__Exercise__:
Retype the listing that follows without a single change.

__Data excerpt__:
◆ ◆ ◆ ◆

Experimental results

[measured] UOTe (P4/nmm, PbFCl type): unit cell = a = 4 Å, c = 7.49 Å
[measured] ReCl3 (R-3m): unit cell = a = 10.27 Å, c = 20.37 Å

◆ ◆ ◆ ◆

__Exercise result__:
Experimental results

[measured] UOTe (P4/nmm, PbFCl type): unit cell = a = 4 Å, c = 7.49 Å
[measured] ReCl3 (R-3m): unit cell = a = 10.27 Å, c = 20.37 Å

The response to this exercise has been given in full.